Your reply must be one number: the count of lines in the data below that contain "within".

▶ [Collected material]
● ● ● ● ● ● ●

clean (110) surface of tungsten, surface W atom (bonded to 10 W, and to 2 C of the adsorbate; 0.1 Å above the adsorbate-free surface's top heavy atom) beside intact adsorbed 1,3-dimethylimidazol-2-ylidene, 0.88 nm⁻² coverage; r2SCAN on r2SCAN+rVV10 geometries; net Bader charge of the tungsten atom in the ground state 0.24 e; final-state partial charge on W from Bader analysis, including the charge of the core hole -0.35 e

Rh$_3$Cu (P$\bar{6}$m2, No. 187), neutral Rh vacancy (next to 3 Cu and 9 Rh), 36-atom supercell / r2SCAN meta-GGA (remark: doubtful: the average over energy may be far from the value at the Fermi level itself, and can even change the other way) / density of electronic states g(E) within roughly 0.4 eV on either side of the Fermi level: 1.417 states/eV per atom
Mg$_4$Pd$_9$AuP$_4$ (Cmmm, No. 65), dopant pair: middle / r2SCAN+D3(BJ)-ATM+SOC / density of electronic states g(E) within roughly 0.4 eV on either side of the Fermi level: 0.231 states/eV per atom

● ● ● ● ● ● ●

▶ [Written answer] 2